▶ WORK TASK: Starting at the line that contains "gas-phase reaction [InCl2(SH)]2", quote each line exactly through the last line of the entries, both included.

*** Opening of TASK MATERIAL ***

gas-phase reaction Al2I6 → 2 AlI3 by PBE0-D3(BJ) (remark: not checked against measurements) → enthalpy of dissociation at 298 K 116.2 kJ mol⁻¹, reaction entropy at 298 K and 1 bar 180 J/(mol K)
the gas-phase reaction [Zn(OMe)2]2 → 2 Zn(OMe)2 by ωB97M(2)//PBE0-D3(BJ) (remark: not checked against measurements) → dissociation enthalpy at 298 K 169.4 kJ mol⁻¹
gas-phase reaction [ZnHF]2 → 2 ZnHF by ωB97M-V//PBE0-D3(BJ) (remark: not checked against measurements) → dissociation enthalpy at 298 K 124.3 kJ mol⁻¹, Gibbs energy change on reaction at 298 K and 1 bar 84 kJ mol⁻¹, Gibbs energy change on reaction at 500 K and 1 bar 57 kJ mol⁻¹, Gibbs energy change on reaction at 700 K and 1 bar 30 kJ mol⁻¹
gas-phase reaction [Zr(SiH3)4]2 → 2 Zr(SiH3)4 by ωB97M(2)//PBE0-D3(BJ) (remark: not checked against measurements; a species has a lower, rearranged form) → dissociation enthalpy at 298 K 483.9 kJ mol⁻¹
gas-phase reaction [LaF3]2 → 2 LaF3 by ωB97M(2)//PBE0-D3(BJ) (remark: not checked against measurements) → dissociation enthalpy at 298 K 222.3 kJ mol⁻¹
gas-phase reaction [AlMe2Cl]2 → 2 AlMe2Cl by ωB97M-V//PBE0-D3(BJ) → dissociation enthalpy at 298 K 129.0 kJ mol⁻¹, Gibbs energy change on reaction at 298 K and 1 bar 72 kJ mol⁻¹, Gibbs energy change on reaction at 500 K and 1 bar 34 kJ mol⁻¹, Gibbs energy change on reaction at 700 K and 1 bar -3 kJ mol⁻¹
the gas-phase reaction Ta2Cl10 → 2 TaCl5 by ωB97M(2)//PBE0-D3(BJ) (remark: not checked against measurements) → enthalpy of dissociation at 298 K 74.7 kJ mol⁻¹
gas-phase reaction [Pb(OiPr)2]2 → 2 Pb(OiPr)2 by ωB97M(2)//PBE0-D3(BJ) (remark: not checked against measurements) → dissociation enthalpy at 298 K 179.9 kJ mol⁻¹
gas-phase reaction Rh2Cl6 → 2 RhCl3 by RPBE//PBE0-D3(BJ) (remark: not checked against measurements; a ground state's spin is unsure) → enthalpy of dissociation at 298 K 84.8 kJ mol⁻¹
gas-phase reaction [InH]2 → 2 InH by CCSD(T)//PBE0-D3(BJ) (remark: not checked against measurements) → dissociation enthalpy at 298 K 111.9 kJ mol⁻¹
gas-phase reaction [BH2(vinyl)]2 → 2 BH2(vinyl) by ωB97M(2)//PBE0-D3(BJ) (remark: not checked against measurements) → dissociation enthalpy at 298 K 120.0 kJ mol⁻¹
gas-phase reaction [In(OH)3]2 → 2 In(OH)3 by r2SCAN-D4//PBE0-D3(BJ) (remark: not checked against measurements) → dissociation enthalpy at 298 K 204.4 kJ mol⁻¹
gas-phase reaction Ti2I8 → 2 TiI4 by CCSD(T)//PBE0-D3(BJ) (remark: not checked against measurements) → enthalpy of dissociation at 298 K 22.5 kJ mol⁻¹
gas-phase reaction [InCl2(SH)]2 → 2 InCl2(SH) by r2SCAN-D4//PBE0-D3(BJ) (remark: not checked against measurements) → dissociation enthalpy at 298 K 142.8 kJ mol⁻¹
gas-phase reaction [AlH2(OH)]2 → 2 AlH2(OH) by CCSD(T)//PBE0-D3(BJ) (remark: not checked against measurements) → dissociation enthalpy at 298 K 234.1 kJ mol⁻¹
gas-phase reaction [CuBr]2 → 2 CuBr by ωB97M-V//PBE0-D3(BJ) (remark: not checked against measurements) → dissociation enthalpy at 298 K 214.4 kJ mol⁻¹, Gibbs energy change on reaction at 298 K and 1 bar 172 kJ mol⁻¹, Gibbs energy change on reaction at 500 K and 1 bar 143 kJ mol⁻¹, Gibbs energy change on reaction at 700 K and 1 bar 114 kJ mol⁻¹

*** Close of TASK MATERIAL ***

▶ EXERCISE RESULT:
gas-phase reaction [InCl2(SH)]2 → 2 InCl2(SH) by r2SCAN-D4//PBE0-D3(BJ) (remark: not checked against measurements) → dissociation enthalpy at 298 K 142.8 kJ mol⁻¹
gas-phase reaction [AlH2(OH)]2 → 2 AlH2(OH) by CCSD(T)//PBE0-D3(BJ) (remark: not checked against measurements) → dissociation enthalpy at 298 K 234.1 kJ mol⁻¹
gas-phase reaction [CuBr]2 → 2 CuBr by ωB97M-V//PBE0-D3(BJ) (remark: not checked against measurements) → dissociation enthalpy at 298 K 214.4 kJ mol⁻¹, Gibbs energy change on reaction at 298 K and 1 bar 172 kJ mol⁻¹, Gibbs energy change on reaction at 500 K and 1 bar 143 kJ mol⁻¹, Gibbs energy change on reaction at 700 K and 1 bar 114 kJ mol⁻¹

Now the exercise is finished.